* **YOUR GOAL**
Starting at the line with "Calculations on amorphous SiO2/HfO2 with an oxide layer of 75%" and going on through the line with "With ML-r²SCAN, we obtain for amorphous SiO2/HfO2 with an", reproduce each line in the records below exactly and nothing more.

* **TASK DATA**

Neural-network predictions for real and hypothetical materials (not first-principles results):

According to ML-DFT-r2SCAN, N5 Ta5 Ti1 (C2/m) has a bare plasma frequency ω<sub>pl</sub> of 4.4 eV.

According to ML-DFT-r2SCAN, perovskite HoGaO<sub>3</sub> (at 300 K) has a lattice contribution to thermal conductivity in the isotopically pure limit of 7 W/mK.

According to ML-r²SCAN+rVV10, amorphous (Y<sub>2</sub>O<sub>3</sub>)<sub>0.282</sub>(SiO<sub>2</sub>)<sub>0.526</sub>(GeO<sub>2</sub>)<sub>0.192</sub> (remark: a learned potential made the glass) has a mass density (ρ) of 4.0 g/cc.

According to ML-HSE06 + spin-orbit coupling, Si0.28125Sn0.71875/Si0.1875Ge0.75Sn0.0625 on Si0.8125Ge0.1875(001) (remark: this method failed a lab check) has a conduction band offset of the second layer with respect to the first layer of 0.2 eV.

At the ML-r²SCAN with HSE06 band edges level, V on Li's site in LiInMo3O8 (P3m1) (in the growth that favours it most) (remark: further charges may be stable) shows a midgap formation energy of 0.7 eV.

At the ML-HSE06 + spin-orbit coupling level, an In<sub>0.625</sub>Al<sub>0.375</sub>As/GaAs<sub>0.25</sub>Sb<sub>0.75</sub> heterostructure, coherently strained to (001)-oriented GaAs<sub>0.25</sub>Sb<sub>0.75</sub> (remark: this method failed a lab check) shows a valence band offset of the first layer with respect to the second layer of -0.7 eV.

According to ML-r²SCAN+rVV10, Ac1 Al7 O41 Sc8 Ti7 U1 (Pbam) (remark: without LO-TO splitting) has a highest phonon wavenumber at q = 0 (without LO–TO splitting) of 861 cm⁻¹.

At the ML-r²SCAN+rVV10 with HSE06 band edges level, a Ni<sub>3</sub>Ge(111)/NaHF<sub>2</sub>(01-12) Schottky contact (remark: this method failed a lab check) shows an n-SBH of 3.6 eV.

According to ML-r²SCAN with HSE06's shift, amorphous Ge11Si2Te69Se18 (remark: a learned potential made the glass; this method failed a lab check) has an estimated optical band gap E<sub>g</sub> from the Tauc plot of 0.7 eV.

According to ML-r²SCAN with HSE06 band edges, a vacant O site in O12 Y4 Zr3 (P-1) (in the growth that favours it most) (remark: further charges may be stable) has a midgap formation energy of -1.2 eV.

According to ML-r²SCAN+rVV10, Ir(111)/Ti<sub>5</sub>Si<sub>3</sub>(10−10) (remark: this method failed a lab check) has an interfacial work of separation of 5.3 J/m².

At the ML model of a dielectric-dependent hybrid + spin-orbit coupling level, a β-Ga<sub>2</sub>O<sub>3</sub>/β-AlIn<sub>0.25</sub>Ga<sub>0.75</sub>O<sub>3</sub> heterostructure, coherently strained to (−201)-oriented β-Al<sub>0.25</sub>Ga<sub>1.75</sub>O<sub>3</sub> (remark: this method failed a lab check) shows a valence band offset of the first layer with respect to the second layer of 0.0 eV.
Estimates, from a fitted model

Columns: ML-estimated lattice thermal conductivity [W m⁻¹ K⁻¹]; ML-estimated polycrystalline shear modulus [gigapascals]; ML-estimated total thermal conductivity [W m⁻¹ K⁻¹]
indium silver selenide (In4AgSe3): 0.64, 17.6, 0.71
RuGe0.09Sb2Te0.91: 1.36, 39.6, 2.14
tantalum niobium cobalt antimonide (Ta0.129Nb0.731CoSb): 3.38, 73, 5.0
LuOs4Au: 6.1, 94, 8.6
Te7GeBi3P: 0.465, 18.9, 0.66
Zr0.86CoO0.1Sb0.9: 8.5, 80, 10.5
Pr3Ge6Rh4 (Pnma): 2.95, 52, 8.5
ErSbPt: 3.08, 57, 3.17
tetragonal Ta4.77Te3.76O0.24 (No. 87): 3.04, 32.9, 2.32
TeGe2S: 1.20, 15.3, 1.02
NiSiP2: 18.1, 64, 18.3
calcium strontium iron antimonide (Ca0.1862Sr0.7938Fe4Sb12.08): 1.59, 51, 1.74
Cu2Ga0.11Ge0.89Se3: 2.05, 21.9, 1.57
copper silver indium telluride (Cu0.23Ag0.77InTe2): 1.33, 15.4, 1.29
neodymium rhenium phosphide (Nd2Re3P5): 6.5, 80, 8.8
Ni4Ti8Sb3As3: 6.1, 62, 5.2
Mg3SiNi2: 3.84, 51, 31.5
orthorhombic intermetallic YbInCo2 (No. 51): 5.6, 40.1, 13.2
intermetallic EuAg0.8Cu0.2Bi: 1.03, 23.5, 1.27
Co2Ga0.1Ge0.9S3: 5.6, 45.3, 3.62
vanadium copper selenide (VCuSe2): 2.23, 32.8, 1.82
GdB3.76Ge0.24: 18.7, 126, 17.5
trigonal beryllium cadmium germanide (Be2CdGe2) (No. 164): 5.2, 41.7, 21.9
intermetallic ScInAu: 4.60, 44.6, 18.4
rubidium mercury gallium sulfide (RbHgGaS3): 0.81, 14.1, 0.69
lutetium iron cobalt antimonide (LuFe0.9Co0.1Sb): 2.99, 47.2, 2.65
rhodium tungsten sulfide (Rh2WS6): 13.8, 56, 10.3
Na5Er3As2Se4S6: 1.24, 21.2, 0.94
monoclinic aluminum monotelluride (No. 12): 4.22, 13.7, 7.7
manganese iron phosphide (Mn2.3Fe0.7P): 6.1, 73, 3.29
trigonal Mg3P0.045As1.455Bi0.49Te0.01 (No. 164): 1.09, 20.5, 1.44
TaSnC: 12.1, 69, 17.2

Fm-3m BaO(100) on P-4m2 CdZnTe2(112) [zincblende (110)] by ML-r²SCAN+rVV10 with HSE06 band edges => hole barrier from BaO into CdZnTe2 -0.7 eV
Cu2CdSnS4(001) [I-42m] on top of Si(100) [Fd-3m] by ML-r²SCAN+rVV10 with HSE06 band edges => hole barrier from Cu2CdSnS4 into Si -0.1 eV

Neural-network predictions (not calculations):

With ML-r²SCAN, we obtain for amorphous SiO2/HfO2 with a mixed-oxide dipole layer (50% Ag, 50% V) (remark: a learned potential made the glass; this method failed a lab check; the HfO2 is largely crystalline) a shift in threshold voltage of -0.616 V.
Calculations on amorphous SiO2/HfO2 with an oxide layer of 50% Sm and 50% Mg with ML-r²SCAN (remark: a learned potential made the glass; this method failed a lab check; the HfO2 is largely crystalline) yield a shift in threshold voltage of -0.439 V.
Calculations on amorphous SiO2/HfO2 with an oxide layer of 75% Na and 25% Sn with ML-r²SCAN (remark: a learned potential made the glass; this method failed a lab check; the HfO2 is largely crystalline) yield a shift in threshold voltage of -1.262 V.
Calculations on amorphous SiO2/HfO2 with a mixed-oxide dipole layer (50% Sc, 50% W) with ML-r²SCAN (remark: a learned potential made the glass; this method failed a lab check; the HfO2 is largely crystalline) yield a shift in threshold voltage of -0.140 V.
With ML-r²SCAN, we obtain for amorphous SiO2/HfO2 with a mixed-oxide dipole layer (50% Ga, 50% Li) (remark: a learned potential made the glass; this method failed a lab check; the HfO2 is largely crystalline) a shift in threshold voltage of -0.529 V.
Calculations on amorphous SiO2/HfO2 with a mixed-oxide dipole layer (75% Li, 25% Sr) with ML-r²SCAN (remark: a learned potential made the glass; this method failed a lab check; the HfO2 is largely crystalline) yield a shift in threshold voltage of -0.965 V.
With ML-r²SCAN, we obtain for amorphous SiO2/HfO2 with a mixed-oxide dipole layer (75% Sc, 25% W) (remark: a learned potential made the glass; this method failed a lab check; the HfO2 is largely crystalline) a shift in threshold voltage of -0.123 V.
With ML-r²SCAN, we obtain for amorphous SiO2/HfO2 with an oxide layer of Pm, at 10.9×10¹⁴ cations/cm² (remark: a learned potential made the glass; this method failed a lab check; the HfO2 is largely crystalline) a shift in threshold voltage of -0.546 V.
# Surrogate-model predictions for possibly hypothetical materials (not calculations)

ML-DFT-r2SCAN run on RhMg3Ba(110) in Pm-3m finished: S adsorption energy (r2SCAN) = -2.7 eV
ML-RPBE run on Ru3Fe2Mn(001) in Cmmm finished: hydrogen adsorption energy calculated with the RPBE functional = -0.6 eV
ML-DFT-r2SCAN run on Hf2CN in R-3m, (10-14) surface finished: ΔE_CO* (r2SCAN) = -0.9 eV
ML-RPBE run on BaAg3As2 in C2/m, (310) surface finished: oxygen adsorption energy calculated with the RPBE functional = 0.6 eV
an ML model of the study of adsorption in HSE06+D4 (starting from r²SCAN's structures) run on MgNb3 in Immm, (010) surface finished: O* adsorption energy ΔE_ads (hybrid DFT, HSE06+D4) = -2.8 eV
ML-DFT-r2SCAN run on NiNbO4 in C2/m, (40-1) surface finished: ΔE_OH* (r2SCAN) = 1.4 eV
an ML model of the study of adsorption in HSE06+D4 (starting from r²SCAN's structures) run on LaNbO4 in P21/c, (100) surface finished: ΔE_ads(NH3) at the HSE06-D4 level = -1.0 eV
ML-RPBE run on FeInGa6 in Cmmm, (001) surface finished: E_ads of CH3 (RPBE) = 0.8 eV
an ML model of the study of adsorption in HSE06 (starting from r²SCAN's structures) run on Ir2NiSi in I4/mcm, (310) surface finished: HSE06 adsorption energy of H = -0.8 eV
ML-RPBE run on Co2Nb(10-1) in C2/m finished: oxygen adsorption energy calculated with the RPBE functional = -1.5 eV
ML-RPBE run on Zn5ZrCr4 in P4/mmm, (001) surface finished: E_ads of CH3 (RPBE) = 0.6 eV
an ML model of the study of adsorption in HSE06 (starting from r²SCAN's structures) run on Pt2YSi2(102) in P4/nmm finished: HSE06 adsorption energy of O = -1.5 eV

# Neural-network predictions for possibly hypothetical materials

[an ML model of a dielectric-dependent hybrid with spin–orbit coupling] SrSnO3/SrTi0.25Sn0.75O3 heterostructure, (001) orientation, at the in-plane lattice constant of Sr0.5Pb0.5Hf0.5Sn0.5O3 (remark: this method failed a lab check): VBM of SrSnO3 relative to SrSn0.75Ti0.25O3 = -0.25 eV
[an ML model of a dielectric-dependent hybrid with spin–orbit coupling] PbZrO3/KNbO3 heterostructure, (001) orientation, at the in-plane lattice constant of Ba0.5Pb0.5Hf0.5Ti0.5O3 (remark: this method failed a lab check): VBM of PbZrO3 relative to KNbO3 = 0.63 eV
[an ML model of a dielectric-dependent hybrid with spin–orbit coupling] Ba0.5Sr0.5Sn0.25Ti0.75O3/Ba0.5Pb0.5Sn0.25Ti0.75O3 heterostructure, (001) orientation, at the in-plane lattice constant of La0.5Bi0.5Al0.75Sc0.25O3 (remark: this method failed a lab check): VBM of Ba0.5Sr0.5Sn0.25Ti0.75O3 relative to Ba0.5Pb0.5Sn0.25Ti0.75O3 = -0.91 eV
[an ML model of a dielectric-dependent hybrid with spin–orbit coupling] La0.5Bi0.5Al0.75Sc0.25O3/NaSbO3 heterostructure, (001) orientation, at the in-plane lattice constant of BaTiO3 (remark: this method failed a lab check): VBM of La0.5Bi0.5Al0.75Sc0.25O3 relative to NaSbO3 = 0.85 eV
[an ML model of a dielectric-dependent hybrid with spin–orbit coupling] SrHf0.75Ti0.25O3/KTaO3 on PrScO3(001) (remark: this method failed a lab check): VBM of SrHf0.75Ti0.25O3 relative to KTaO3 = -0.19 eV
[an ML model of a dielectric-dependent hybrid with spin–orbit coupling] SrTi0.5Zr0.5O3/SrHfO3 heterostructure, (001) orientation, at the in-plane lattice constant of LaGaO3 (remark: this method failed a lab check): VBM of SrZr0.5Ti0.5O3 relative to SrHfO3 = 0.24 eV
[an ML model of a dielectric-dependent hybrid with spin–orbit coupling] SrGeO3/KNbO3 heterostructure, (001) orientation, at the in-plane lattice constant of SrTiO3 (remark: this method failed a lab check): VBM of SrGeO3 relative to KNbO3 = 0.21 eV
[an ML model of a dielectric-dependent hybrid with spin–orbit coupling] β-In0.5Al0.5GaO3/β-Al0.25In0.5Ga1.25O3 heterostructure, (010) orientation, at the in-plane lattice constant of β-Lu2O3 (remark: this method failed a lab check): VBM of β-Al0.5In0.5GaO3 relative to β-Al0.25In0.5Ga1.25O3 = 0.06 eV
[an ML model of a dielectric-dependent hybrid with spin–orbit coupling] NaNbO3/Ca0.5Pb0.5SnO3 on NdScO3(001) (remark: this method failed a lab check): VBM of NaNbO3 relative to Ca0.5Pb0.5SnO3 = -0.58 eV
[an ML model of a dielectric-dependent hybrid with spin–orbit coupling] BaSnO3/Pb0.5Ba0.5HfO3 heterostructure, (001) orientation, at the in-plane lattice constant of PbHfO3 (remark: this method failed a lab check): VBM of BaSnO3 relative to Ba0.5Pb0.5HfO3 = -0.98 eV
[an ML model of a dielectric-dependent hybrid with spin–orbit coupling] β-Al1.25Ga0.75O3/β-Al1.5In0.5O3 on β-Al0.75In0.5Ga0.75O3(010) (remark: this method failed a lab check): VBM of β-Al1.25Ga0.75O3 relative to β-Al1.5In0.5O3 = 0.20 eV
[an ML model of a dielectric-dependent hybrid with spin–orbit coupling] Pb0.5Ca0.5GeO3/NaSb0.5Nb0.5O3 heterostructure, (001) orientation, at the in-plane lattice constant of NaTa0.25Sb0.75O3 (remark: this method failed a lab check): VBM of Ca0.5Pb0.5GeO3 relative to NaNb0.5Sb0.5O3 = 1.63 eV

## In<sub>0.1875</sub>Al<sub>0.125</sub>Ga<sub>0.6875</sub>N/In<sub>0.25</sub>Al<sub>0.125</sub>Ga<sub>0.625</sub>N heterojunction (substrate: GaN(0001))
ML-HSE06 + SOC results
remark: this method failed a lab check
hole barrier from the first layer into the second: -0.05 eV

## InAlSb (81.25% In)/indium antimonide heterojunction (substrate: In<sub>0.5625</sub>Al<sub>0.4375</sub>Sb(001))
ML-HSE06 + SOC results
remark: this method failed a lab check
hole barrier from the first layer into the second: -0.13 eV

Machine-learning estimates for possibly hypothetical materials (not calculations)

Calculations on In-doped Au at 850 K with ML-r2SCAN yield a grain-boundary segregation free energy ΔG_seg of -0.24 eV.
Calculations on Zn-doped Al at 750 K with ML-r2SCAN yield a grain-boundary segregation free energy ΔG_seg of -0.16 eV.
With ML-r2SCAN, we obtain for Ba-doped Ru at 500 K a grain-boundary segregation free energy ΔG_seg of -1.94 eV.
Calculations on H-doped Al at 750 K with ML-r2SCAN yield a grain-boundary segregation free energy ΔG_seg of -0.18 eV.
Output of a DFT surrogate for materials that may not exist:

According to ML-r²SCAN, Ba6Mg3Sc6P3O10 (space group R3) has a room-temperature resistivity of 69 μΩ-cm.

At the ML-DD-RSH-CAM level, Se on the Sr site (SeSr) in Sr2In3GaAs4 (space group P3m1) (remark: further charges may be stable) shows an ε(0/−) − Ev of 0.35 eV.

According to ML-r²SCAN, CrNiSb2N2O12 (space group P-1) has an ε(0) of 10.2.

According to ML-r²SCAN, Ni45Co29B26 metallic glass (remark: a learned potential made the glass) has a formation energy of -0.05 eV/atom.

At the ML-r2SCAN+rVV10 level, Nb4Mo9Se26 (space group P-62c) shows a bulk modulus B0 of 48.2 GPa.

According to ML-GGA-PBEsol, Co3Ir4B3 (space group P63mc) has a modulus of elasticity in shear of 91 GPa.

According to ML-r²SCAN, BaIr2BAs (space group I4mm) (remark: without LO-TO splitting) has an ω_max(Γ) of 506 1/cm.

At the ML-r²SCAN level, a neutral Zn vacancy in Zn3As2 (space group Ia-3) (Zn-rich) shows a ΔEf of 0.87 eV.

According to ML-r2SCAN with HSE06 band edges, Li on the Hg site (LiHg) in CuHg2GaS4 (space group I-4) (remark: further charges may be stable) has an ε(0/−) − Ev of 0.02 eV.

At the ML-r2SCAN with HSE06 band edges level, Cl on the O site (ClO) in RbZn2(HPO4)(PO4) (space group P-1) (in the growth that favours it most) (remark: further charges may be stable) shows a formation energy for EF in the middle of the band gap of 2.05 eV.

According to ML-r²SCAN, a-SiO2 with a Fe3Si metal gate (remark: a learned potential made the glass) has an ideal work of separation with unrelaxed surfaces of 0.85 J/m^2.

At the ML-r²SCAN level, the (110) surface of Ba4Mg4U3MoO20 (space group Pbcn) shows a valence band maximum below the vacuum level of 5.04 eV.

At the ML-r2SCAN+rVV10 level, cubic GaAs(100)/B2 VTc(100), lattice match 2 (remark: this method failed a lab check) shows a work of separation of 3.80 J/m^2.

According to ML-r2SCAN with HSE06's shift, a-Hf0.71P0.29O1.163N0.654 (remark: a learned potential made the glass; this method failed a lab check) has an estimated Tauc-plot optical bandgap of 3.89 eV.

At the ML-r²SCAN level, the (0001) surface of Hf2VMo3 (space group R-3m) shows a WF of 3.15 eV.

According to ML-r2SCAN on a learned potential's paths, Cr diffusion via vacancies in Sr2CrO5 (space group C2/m) (ion charge: 2, path: the easiest) has an Em of 1.89 eV.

Estimates, from a fitted model

For each compound: ML-estimated point of fusion [K]; ML-estimated mean atomic volume [Å³]; ML-estimated θ_D [kelvins]
LaLi₃H₆ is 1017 9.73 565
CsSeOPO₄Cl is 697 19.32 210
InSr₂IN₂ is 1423 23.4 246
CuGe₂ is 744 16.94 321
AlGdS₃ is 1528 20.4 325
LaCd2In is 1140 25.6 188
TmRbCl₄ is 994 30.9 169
I₃OV is 632 30.7 133
TbCo24H14 is 1176 8.28 496
NbAg₅O₅ (C2/m, #12) is 1069 14.81 201
FeMg (Pm3̄m, #221) is 1207 16.07 396
KNi₃Bi₂S (C2/m, #12) is 956 21.2 171
LiLa₆SbS₃O₉ is 1812 17.61 334
AgSrF3 is 1103 16.02 267
Fe₀.₁Ru₀.₉O₂ is 1627 10.35 554
Al₃Te₂AgP₂ is 1449 24.2 266
terbium(III) telluride (Tb₂Te₃) is 1797 30.9 203
nitrogen trichloride (NCl₃) (P2₁2₁2₁, #19) is 189 25.2 157
Sn₀.₇₉₆₅Ge₀.₁₉₉₁Te is 884 30.9 183
NbO3 is 1620 13.20 440
GdK₃I₆ is 859 44.4 120
HoNb is 1793 23.6 203
LiSeGeN (Pnma, #62) is 1119 16.73 360
CdZrEuGe₂S₈ is 1319 23.3 259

# Output of a DFT surrogate (not calculations)

With ML-r2SCAN+rVV10, we obtain for ZrN(100) deposited on MoSi2(101), fit 4 a shortest interatomic distance across the interface of 2.2 angstrom.
With ML-r2SCAN+rVV10, we obtain for LiRhO2(0001) deposited on BeO(11-20) a shortest interatomic distance across the interface of 1.9 angstrom.
Calculations on LaBO3(101) deposited on BaO(100) with ML-r2SCAN+rVV10 yield a shortest interatomic distance across the interface of 2.3 angstrom.
With ML-r2SCAN+rVV10, we obtain for Li(110) deposited on body-centered cubic W(110), fit 4 a shortest interatomic distance across the interface of 2.7 angstrom.
With ML-r2SCAN+rVV10, we obtain for CaMg2Sb2(10-11) deposited on rhombohedral CuAlO2(01-12) a shortest interatomic distance across the interface of 2.1 angstrom.
With ML-r2SCAN+rVV10, we obtain for Fm-3m LiI(100) on Cmc21 Sr2Nb2O7(010) a shortest interatomic distance across the interface of 1.9 angstrom.
Calculations on KLuS2(0001) deposited on K3Bi(0001) with ML-r2SCAN+rVV10 yield a shortest interatomic distance across the interface of 3.0 angstrom.
With ML-r2SCAN+rVV10, we obtain for ZnSe2(100) deposited on BaMg2As2(0001) a shortest interatomic distance across the interface of 2.5 angstrom.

Compound; Theory; Remark; p-type Schottky barrier height [eV]
Re on GaN(000-1); ML-r²SCAN with HSE06 band edges; this method failed a lab check; 2.26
ML-r2SCAN predicts that LaCdInBi2 (P4/nmm) has a total DOS at the Fermi energy of 0.335 per eV per atom.

ML-r2SCAN+U gives Ba₂MgO₈P₂ (#14) a crystal density of 4.16 g/cm3.

ML-r2SCAN+rVV10 gives the In(110) [I4/mmm]/RbNdS₂(10-14) [R-3m] interface a shortest film–substrate distance of 2.74 Å.

ML-r2SCAN predicts that BCu₃Mg₈Sn₄ (#194) has a reflectivity at 550 nm of 65.9 %.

crystal	space group	theory	result
MgP₂V₃O₈	Cm, #8	ML-r2SCAN+U	heat of formation -2.50 eV/atom
BaNa2TiAl4O10	P23	ML-DD-r2SCANH with spin-orbit coupling	predicted energy gap 7.80 eV
Na₅AuSb₂	R3̄m, #166	ML-r2SCAN+rVV10	effective mass of a hole (m*_h) 0.58 mₑ
Sc9Ti3Cu3Sb	R-3	ML-r2SCAN, quasi-harmonic to first order	α_V/3 at 300 K (r2SCAN) 11.1 10⁻⁶/K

* LuSc3GaCu2O10 (P21/c): ML-r2SCAN electronic permittivity by r2SCAN 7.49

Output of a DFT surrogate for materials that may not exist.

With ML-r2SCAN shifted to the HSE06 gap, we obtain for LiBi2SbO6 in R3 an Abbe's number of 22.5.
With ML-r2SCAN+rVV10, we obtain for NH4(HF)3F in R3c a tensile modulus of 18.3 GPa.
Calculations on TlIF in P21/c with ML-r2SCAN+rVV10 yield a volumetric mass density of 6.72 g/cm3.
Calculations on BaSn(GaO3)2 in R-3 with ML-r2SCAN yield a θD (from mean phonon frequency) of 662 K.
A fitted model's guesses for real and hypothetical materials (not calculations).

Task: estimate the ML-r²SCAN+rVV10 result for amorphous Hf48La34Sr18 oxide (remark: a learned potential made the glass).
Answer: energy of formation ΔE$_{f}$ -3.68 eV atom⁻¹

Q: What does ML-r²SCAN+rVV10 give for amorphous Ag8S82Te10 (remark: a learned potential made the glass)?
A: The energy of formation ΔE$_{f}$ is 0.14 eV atom⁻¹.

ML-r²SCAN predicts that tetragonal Zr<sub>3</sub>VCr<sub>4</sub> [P4/mmm, No. 123] has a spin polarization P of the electric current of -4 %.
ML-r²SCAN predicts that hexagonal ErBa<sub>2</sub> [P6/mmm, No. 191] has a real part of the relative permittivity at 633 nm of -4.3.
ML-r²SCAN gives triclinic AlV<sub>2</sub>Ir [P1, No. 1] a C33 of 345 GPa.
ML-r²SCAN gives hexagonal Ti<sub>6</sub>GeTe<sub>2</sub> [P-62m, No. 189] an interband contribution to ε<sub>2</sub> at 5 eV of 8.19.
ML-r²SCAN gives tetragonal AlCoRu<sub>2</sub> [P4/mmm, No. 123] a logarithmic derivative of the magnetic moment with respect to volume of 1.19.
ML-HSE06 predicts that tetragonal LiAlAs<sub>2</sub> [P-42<sub>1</sub>m, No. 113] has an estimated direct band gap with SOC of 1.60 eV.
ML-r²SCAN predicts that orthorhombic IrGa<sub>3</sub> [Pnma, No. 62] has a phonon free energy F<sub>ph</sub>(298 K) of -33 meV atom⁻¹.
ML-HSE06 gives InH12Pd2I5 [Cm] an estimated band gap including spin-orbit coupling of 1.59 eV.
ML-r²SCAN gives orthorhombic PdAg<sub>5</sub>Zn<sub>2</sub> [Pbam, No. 55] a volume-normalised absorption cross-section of a small spherical particle in water over 700–1350 nm of 1.84 μm²/μm³.
ML-r²SCAN predicts that Sr8Zn2Ga [C2/m] has a Debye sound velocity v<sub>D</sub> of 1.83 km/s.
ML-r²SCAN gives monoclinic TiMoBi<sub>4</sub> [Cm, No. 8] a density of states at the Fermi energy of 0.204 per eV per atom.
ML-r2SCAN+U and HSE06 predicts that MnZrO4 [P-6m2] has an IR intensity summed over all modes of 7813 km/mol.
ML-r²SCAN gives a (111)-oriented surface of monoclinic SrB<sub>4</sub>O<sub>7</sub> [C2/c, No. 15] an energy of occupied surface states above the valence band maximum of 0.401 eV.
ML-r2SCAN+rVV10 shifted to the HSE06 gap gives Te8PdPt7F8 [P-1] a long-wavelength Δn of 0.68.
ML-r²SCAN gives tetragonal SmNb<sub>3</sub>In [I422, No. 97] a density of 8.39 g/cm^3.
ML-r²SCAN predicts that orthorhombic Zr<sub>2</sub>Ga<sub>3</sub>Al<sub>3</sub> [Pmmm, No. 47] has a C12 of 73 GPa.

# A fitted model's guesses for real and hypothetical materials (not first-principles results)

When In0.25Ga0.75As0.0625Sb0.9375/Cd0.375Mg0.625Se0.8125Te0.1875 on GaSb(001) is calculated with ML-HSE06+SOC (remark: this method failed a lab check), the E<sub>c</sub>(Cd<sub>0.375</sub>Mg<sub>0.625</sub>Se<sub>0.8125</sub>Te<sub>0.1875</sub>) - E<sub>c</sub>(In<sub>0.25</sub>Ga<sub>0.75</sub>As<sub>0.0625</sub>Sb<sub>0.9375</sub>) is 0.2 eV.
When the CLa<sub>6</sub>Zn<sub>2</sub> (11-2) surface in P2<sub>1</sub>/c is calculated with ML-PBEsol, the E<sub>surf</sub> is 0.8 J m⁻².
When amorphous P<sub>49</sub>As<sub>22</sub>Te<sub>7</sub>Se<sub>22</sub> is calculated with ML-r²SCAN+rVV10 (remark: a learned potential made the glass), the mass per unit volume is 3.9 g/cm³.
We ran ML-r²SCAN+rVV10 with HSE06 band edges on the Fe (110) [Im-3m]/ZnGa<sub>2</sub>O<sub>4</sub> (110) [Fd-3m] contact (remark: this method failed a lab check) and found that its n-SBH is 0.9 eV.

* **EXPECTED ANSWER**
Calculations on amorphous SiO2/HfO2 with an oxide layer of 75% Na and 25% Sn with ML-r²SCAN (remark: a learned potential made the glass; this method failed a lab check; the HfO2 is largely crystalline) yield a shift in threshold voltage of -1.262 V.
Calculations on amorphous SiO2/HfO2 with a mixed-oxide dipole layer (50% Sc, 50% W) with ML-r²SCAN (remark: a learned potential made the glass; this method failed a lab check; the HfO2 is largely crystalline) yield a shift in threshold voltage of -0.140 V.
With ML-r²SCAN, we obtain for amorphous SiO2/HfO2 with a mixed-oxide dipole layer (50% Ga, 50% Li) (remark: a learned potential made the glass; this method failed a lab check; the HfO2 is largely crystalline) a shift in threshold voltage of -0.529 V.
Calculations on amorphous SiO2/HfO2 with a mixed-oxide dipole layer (75% Li, 25% Sr) with ML-r²SCAN (remark: a learned potential made the glass; this method failed a lab check; the HfO2 is largely crystalline) yield a shift in threshold voltage of -0.965 V.
With ML-r²SCAN, we obtain for amorphous SiO2/HfO2 with a mixed-oxide dipole layer (75% Sc, 25% W) (remark: a learned potential made the glass; this method failed a lab check; the HfO2 is largely crystalline) a shift in threshold voltage of -0.123 V.
With ML-r²SCAN, we obtain for amorphous SiO2/HfO2 with an oxide layer of Pm, at 10.9×10¹⁴ cations/cm² (remark: a learned potential made the glass; this method failed a lab check; the HfO2 is largely crystalline) a shift in threshold voltage of -0.546 V.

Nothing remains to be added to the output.